### Required action
For every line in the material below that holds "isolated", report the line.

### The data
{"formula": "gas-phase dissociative electron attachment e⁻ + SnH3(iPr) → SnH3 + iPr⁻", "xc": "PBE0-D3(BJ)//ωB97X-D3(BJ)", "remark": "not checked against measurements", "thermodynamic threshold energy at 0 K [eV]": 2.85}
{"formula": "gas-phase reaction e + MnOCl → MnO + Cl⁺ + 2e", "xc": "ωB97M-V//ωB97X-D3(BJ)", "remark": "not checked against measurements; spin-contaminated", "thermodynamic threshold energy at 0 K [eV]": 16.86}
{"formula": "gas-phase dissociative electron attachment e⁻ + BBr3(OMe2) → BBr2(OMe2)⁻ (as loosely held pieces) + Br", "xc": "ωB97M-V//ωB97X-D3(BJ)", "remark": "not checked against measurements", "thermodynamic threshold energy at 0 K [eV]": 2.92}
{"formula": "dissociative electron attachment to gas-phase MoCl5(OH) forming OH⁻ and MoCl5", "xc": "r2SCAN-D4//ωB97X-D3(BJ)", "remark": "not checked against measurements", "thermodynamic threshold energy at 0 K [eV]": 0.61}
{"formula": "gas-phase dissociative ionization e⁻ + InMe2(NHMe) → InMe2 + NHMe⁺ (rearranged) + 2 e⁻", "xc": "PBE0-D3(BJ)//ωB97X-D3(BJ)", "remark": "not checked against measurements", "thermodynamic threshold energy at 0 K [eV]": 8.88}
{"formula": "polar dissociation of an isolated SiF3(NCO) molecule to SiF2(NCO)⁺ and F⁻ by electron impact", "xc": "CCSD(T)//ωB97X-D3(BJ)", "remark": "not checked against measurements", "thermodynamic threshold energy at 0 K [eV]": 11.97}
{"formula": "gas-phase dissociative ionization e⁻ + WO(OMe)2 → W(OMe)2⁺ + O + 2 e⁻", "xc": "CCSD(T)//ωB97X-D3(BJ)", "remark": "not checked against measurements; a large triples correction", "thermodynamic threshold energy at 0 K [eV]": 13.99}
{"formula": "the gas-phase dissociative ionization e⁻ + Nb(NtBu)(OH) → Nb(NtBu)⁺ + OH + 2 e⁻", "xc": "r2SCAN-D4//ωB97X-D3(BJ)", "remark": "not checked against measurements; a ground state's spin is unsure", "thermodynamic threshold energy at 0 K [eV]": 11.21}
{"formula": "gas-phase electron-impact dissociative ionization e + RuCl2(NH2) → RuCl(NH2)⁺ + Cl + 2e", "xc": "ωB97M-V//ωB97X-D3(BJ)", "remark": "not checked against measurements", "thermodynamic threshold energy at 0 K [eV]": 11.60}
{"formula": "gas-phase DEA reaction LaH2(NH2) + e⁻ → LaH(NH2)⁻ + H", "xc": "ωB97M-V//ωB97X-D3(BJ)", "remark": "not checked against measurements", "thermodynamic threshold energy at 0 K [eV]": 2.34}
{"formula": "gas-phase dissociative electron attachment e⁻ + Ir(MeCp)(CO) → Ir(CO) + MeCp⁻", "xc": "r2SCAN-D4//ωB97X-D3(BJ)", "remark": "not checked against measurements; a ground state's spin is unsure", "thermodynamic threshold energy at 0 K [eV]": 1.71}
{"formula": "the gas-phase dissociative ionization e⁻ + AlCl(OH) → Al(OH) + Cl⁺ + 2 e⁻", "xc": "r2SCAN-D4//ωB97X-D3(BJ)", "remark": "not checked against measurements", "thermodynamic threshold energy at 0 K [eV]": 16.34}
{"formula": "the gas-phase dissociative electron attachment e⁻ + TeO2(OH) → TeO2 + OH⁻", "xc": "r2SCAN-D4//ωB97X-D3(BJ)", "remark": "not checked against measurements", "thermodynamic threshold energy at 0 K [eV]": -0.01}
{"formula": "gas-phase dissociative electron attachment e⁻ + B(CH2SiMe3)Cl2 → BCl2⁻ + CH2SiMe3", "xc": "PBE0-D3(BJ)//ωB97X-D3(BJ)", "remark": "not checked against measurements", "thermodynamic threshold energy at 0 K [eV]": 3.38}
{"formula": "gas-phase dissociative electron attachment e⁻ + Zn(OH)(Me-amd) → Zn(Me-amd) + OH⁻", "case": "Me-amd: N,N'-dimethylacetamidinato", "xc": "ωB97M-V//ωB97X-D3(BJ)", "remark": "not checked against measurements", "thermodynamic threshold energy at 0 K [eV]": 2.55}
{"formula": "gas-phase electron-impact dissociative ionization e + HfF2(NH2) → HfF2⁺ + NH2 + 2e", "xc": "B2GP-PLYP-D3(BJ)//ωB97X-D3(BJ)", "remark": "not checked against measurements", "thermodynamic threshold energy at 0 K [eV]": 12.10}
{"formula": "the gas-phase dissociative electron attachment e⁻ + ZrHF3 → ZrHF2⁻ + F", "xc": "PBE0-D3(BJ)//ωB97X-D3(BJ)", "remark": "not checked against measurements", "thermodynamic threshold energy at 0 K [eV]": 5.90}
{"formula": "gas-phase dissociative electron attachment e⁻ + GeMe3(NC4H8) → GeMe2(NC4H8)⁻ + CH3", "case": "ligand: pyrrolidino", "xc": "B2GP-PLYP-D3(BJ)//ωB97X-D3(BJ)", "remark": "not checked against measurements", "thermodynamic threshold energy at 0 K [eV]": 1.95}
{"formula": "gas-phase dissociative electron attachment e⁻ + Ni(dmamp)2 → Ni(dmamp)⁻ + dmamp", "case": "dmamp: 1-dimethylamino-2-methyl-2-propoxo", "xc": "PBE0-D3(BJ)//ωB97X-D3(BJ)", "remark": "not checked against measurements; the double hybrid and the other functionals disagree; a ground state's spin is unsure", "thermodynamic threshold energy at 0 K [eV]": 3.88}
{"formula": "gas-phase DEA reaction SbI3 + e⁻ → SbI2⁻ + I", "xc": "ωB97M-V//ωB97X-D3(BJ)", "remark": "not checked against measurements; a ground state's spin is unsure", "thermodynamic threshold energy at 0 K [eV]": -0.20}
{"formula": "the gas-phase dissociative ionization e⁻ + Ni(CO)3(PF3) → Ni(CO)3 + PF3⁺ + 2 e⁻", "xc": "B2GP-PLYP-D3(BJ)//ωB97X-D3(BJ)", "remark": "not checked against measurements", "thermodynamic threshold energy at 0 K [eV]": 12.85}
{"formula": "gas-phase dissociative electron attachment e⁻ + LaEtCl2 → LaEtCl⁻ (rearranged) + Cl", "xc": "ωB97M-V//ωB97X-D3(BJ)", "remark": "not checked against measurements", "thermodynamic threshold energy at 0 K [eV]": 4.54}
{"formula": "electron-capture-induced dissociation of vapor-phase P(OH) into OH and P⁻", "xc": "ωB97M-V//ωB97X-D3(BJ)", "remark": "not checked against measurements", "thermodynamic threshold energy at 0 K [eV]": 3.04}
{"formula": "the gas-phase dissociative electron attachment e⁻ + CuCp(NMe3) → Cu(NMe3)⁻ (as loosely held pieces) + Cp", "xc": "PBE0-D3(BJ)//ωB97X-D3(BJ)", "remark": "not checked against measurements", "thermodynamic threshold energy at 0 K [eV]": 2.43}
{"formula": "gas-phase negative ion formation via e⁻ + WH2Cl → WHCl + H⁻", "xc": "PBE0-D3(BJ)//ωB97X-D3(BJ)", "remark": "not checked against measurements", "thermodynamic threshold energy at 0 K [eV]": 2.28}
{"formula": "gas-phase dissociative electron attachment e⁻ + SiMe3(SH) → SiMe2(SH)⁻ + CH3", "xc": "B2GP-PLYP-D3(BJ)//ωB97X-D3(BJ)", "remark": "not checked against measurements", "thermodynamic threshold energy at 0 K [eV]": 2.46}
{"formula": "gas-phase negative ion formation via e⁻ + OBr2 → BrO + Br⁻", "xc": "ωB97M-V//ωB97X-D3(BJ)", "remark": "not checked against measurements", "thermodynamic threshold energy at 0 K [eV]": -2.00}
{"formula": "gas-phase ion-pair process e⁻ + La(NH2)2 → La(NH2)⁺ + NH2⁻ + e⁻", "xc": "ωB97M-V//ωB97X-D3(BJ)", "remark": "not checked against measurements", "thermodynamic threshold energy at 0 K [eV]": 8.40}
{"formula": "polar dissociation of an isolated GaH2(OH2) molecule to GaH(OH2)⁺ and H⁻ by electron impact", "xc": "r2SCAN-D4//ωB97X-D3(BJ)", "remark": "not checked against measurements", "thermodynamic threshold energy at 0 K [eV]": 8.51}
{"formula": "the gas-phase dissociative electron attachment e⁻ + ZrCpH3 → ZrH3⁻ + Cp", "xc": "r2SCAN-D4//ωB97X-D3(BJ)", "remark": "not checked against measurements; a ground state's spin is unsure", "thermodynamic threshold energy at 0 K [eV]": 3.68}
{"formula": "gas-phase dissociative electron attachment e⁻ + SiH3(OMe) → SiH3 + OCH3⁻", "xc": "r2SCAN-D4//ωB97X-D3(BJ)", "remark": "not checked against measurements", "thermodynamic threshold energy at 0 K [eV]": 2.95}
{"formula": "gas-phase DEA reaction WH2F3 + e⁻ → WHF3⁻ + H", "xc": "r2SCAN-D4//ωB97X-D3(BJ)", "remark": "not checked against measurements; a ground state's spin is unsure", "thermodynamic threshold energy at 0 K [eV]": 0.98}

### Solution for this task
{"formula": "polar dissociation of an isolated SiF3(NCO) molecule to SiF2(NCO)⁺ and F⁻ by electron impact", "xc": "CCSD(T)//ωB97X-D3(BJ)", "remark": "not checked against measurements", "thermodynamic threshold energy at 0 K [eV]": 11.97}
{"formula": "polar dissociation of an isolated GaH2(OH2) molecule to GaH(OH2)⁺ and H⁻ by electron impact", "xc": "r2SCAN-D4//ωB97X-D3(BJ)", "remark": "not checked against measurements", "thermodynamic threshold energy at 0 K [eV]": 8.51}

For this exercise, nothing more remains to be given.